_EXERCISE_:
Repeat the listing below in full, keeping each word as given.

_DATA EXTRACT_:
[r2SCAN ΔSCF on r2SCAN+rVV10 geometries] bare Cu(111), surface Cu atom (bonded to 9 Cu, and to Cl of the adsorbate; level with the adsorbate-free surface's top heavy atom; one of 6 alike) beside the adsorbed product of the step MoO2Cl* → MoO2* + Cl* (earlier: MoO2Cl2 dissociates at its bond to Cl), coverage 1.14 per nm² (remark: its lab check passed, but had no case like this; the product may have lower forms): Cu 2p3/2 XPS peak position on a Fermi-referenced binding-energy scale calibrated with one measured line = 932.60 eV, Cu 2p3/2 core-level shift with respect to the substrate line = -0.20 eV, Cu 2p3/2 BE shift from the substrate line (initial-state part only) = -0.43 eV, Cu 2p3/2 final-state shift vs. the substrate line = 0.23 eV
Calculated properties

We ran DFT (r2SCAN) on the (211) surface of Cu3V4O12 (Im-3) and found that its r2SCAN molecular adsorption energy of H2 is -0.27 eV.

When the (11-2) surface of CdNiAlO4 (C2/c) is calculated with DFT (r2SCAN), the r2SCAN molecular adsorption energy of H2 is -0.14 eV.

_WRITTEN ANSWER_:
[r2SCAN ΔSCF on r2SCAN+rVV10 geometries] bare Cu(111), surface Cu atom (bonded to 9 Cu, and to Cl of the adsorbate; level with the adsorbate-free surface's top heavy atom; one of 6 alike) beside the adsorbed product of the step MoO2Cl* → MoO2* + Cl* (earlier: MoO2Cl2 dissociates at its bond to Cl), coverage 1.14 per nm² (remark: its lab check passed, but had no case like this; the product may have lower forms): Cu 2p3/2 XPS peak position on a Fermi-referenced binding-energy scale calibrated with one measured line = 932.60 eV, Cu 2p3/2 core-level shift with respect to the substrate line = -0.20 eV, Cu 2p3/2 BE shift from the substrate line (initial-state part only) = -0.43 eV, Cu 2p3/2 final-state shift vs. the substrate line = 0.23 eV
Calculated properties

We ran DFT (r2SCAN) on the (211) surface of Cu3V4O12 (Im-3) and found that its r2SCAN molecular adsorption energy of H2 is -0.27 eV.

When the (11-2) surface of CdNiAlO4 (C2/c) is calculated with DFT (r2SCAN), the r2SCAN molecular adsorption energy of H2 is -0.14 eV.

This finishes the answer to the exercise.